- **How to complete this task**: Each line below is to be copied out exactly, and none may be omitted.
■ ■ ■ ■ ■
Calculated properties

r²SCAN predicts that hexagonal Fe1 Sn2 Zr6 (space group P6̄2m) has an E_f of -0.38 eV atom⁻¹.
Boltzmann equation in the hybrid HSE06 predicts that β-Si₃N₄ has a relative coherence contribution to the lattice thermal conductivity at room temperature (BTE, HSE06) of 0.10 %, a ratio of maximum to minimum directional lattice thermal conductivity at room temperature from the Boltzmann transport equation with HSE06 of 2.36, a lowest directional lattice thermal conductivity at room temperature from the Boltzmann transport equation with HSE06 of 137.90 W/m·K, an average phonon broadening relative to mode frequency at room temperature from the BTE with the HSE06 hybrid functional of 0.17 %, an average κL at room temperature (HSE06, BTE) of 200.31 W/m·K and an orientation-averaged phonon thermal conductivity at room temperature for a crystallite size of 20 nm, calculated with the HSE06 hybrid functional of 24.6 W/m·K. Experimentally, it has a thermal conductivity of 20 W/(m K) (ceramic, 298 K, hot-pressed 1900 °C, 4 wt% Y2O3 additive).
perturbation theory (r2SCAN) predicts that alpha-Bi₂Te₃ has an ε∞ (AMSET input) of 22.9.
r2SCAN+rVV10 predicts that monoclinic Cl4 Er1 Li1 (space group P2/c) has an E_f of -2.49 eV atom⁻¹.
r2SCAN+rVV10 gives rhombohedral Bi10 Te3 (space group R3̄m) a phonon MFP at 50% of cumulative κL at room temperature from the Boltzmann transport equation with r2SCAN of 17.2 nm and a four-phonon (4ph) share of scattering among the phonons responsible for heat transport at room temperature from the Peierls–Boltzmann equation in r2SCAN of 26.6 %.
r²SCAN predicts that tetragonal Nd1 Ni2 Sb2 (space group P4/nmm) has an E_f of -0.68 eV atom⁻¹.
r²SCAN predicts that the rhombohedral Ta5 W2 (101̄4) surface (space group R3̄m) has a surface formation energy of 3.14 J/m².
r²SCAN gives barite (BaSO₄) a shear modulus μ of 20 GPa and an elastic modulus of 54 GPa. In the lab, it shows a shear modulus of 22.3 GPa (barite) and a Young's modulus of 57.8 GPa (barite, polycrystal, natural massive barite).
■ ■ ■ ■ ■
- **Task solution**:
Calculated properties

r²SCAN predicts that hexagonal Fe1 Sn2 Zr6 (space group P6̄2m) has an E_f of -0.38 eV atom⁻¹.
Boltzmann equation in the hybrid HSE06 predicts that β-Si₃N₄ has a relative coherence contribution to the lattice thermal conductivity at room temperature (BTE, HSE06) of 0.10 %, a ratio of maximum to minimum directional lattice thermal conductivity at room temperature from the Boltzmann transport equation with HSE06 of 2.36, a lowest directional lattice thermal conductivity at room temperature from the Boltzmann transport equation with HSE06 of 137.90 W/m·K, an average phonon broadening relative to mode frequency at room temperature from the BTE with the HSE06 hybrid functional of 0.17 %, an average κL at room temperature (HSE06, BTE) of 200.31 W/m·K and an orientation-averaged phonon thermal conductivity at room temperature for a crystallite size of 20 nm, calculated with the HSE06 hybrid functional of 24.6 W/m·K. Experimentally, it has a thermal conductivity of 20 W/(m K) (ceramic, 298 K, hot-pressed 1900 °C, 4 wt% Y2O3 additive).
perturbation theory (r2SCAN) predicts that alpha-Bi₂Te₃ has an ε∞ (AMSET input) of 22.9.
r2SCAN+rVV10 predicts that monoclinic Cl4 Er1 Li1 (space group P2/c) has an E_f of -2.49 eV atom⁻¹.
r2SCAN+rVV10 gives rhombohedral Bi10 Te3 (space group R3̄m) a phonon MFP at 50% of cumulative κL at room temperature from the Boltzmann transport equation with r2SCAN of 17.2 nm and a four-phonon (4ph) share of scattering among the phonons responsible for heat transport at room temperature from the Peierls–Boltzmann equation in r2SCAN of 26.6 %.
r²SCAN predicts that tetragonal Nd1 Ni2 Sb2 (space group P4/nmm) has an E_f of -0.68 eV atom⁻¹.
r²SCAN predicts that the rhombohedral Ta5 W2 (101̄4) surface (space group R3̄m) has a surface formation energy of 3.14 J/m².
r²SCAN gives barite (BaSO₄) a shear modulus μ of 20 GPa and an elastic modulus of 54 GPa. In the lab, it shows a shear modulus of 22.3 GPa (barite) and a Young's modulus of 57.8 GPa (barite, polycrystal, natural massive barite).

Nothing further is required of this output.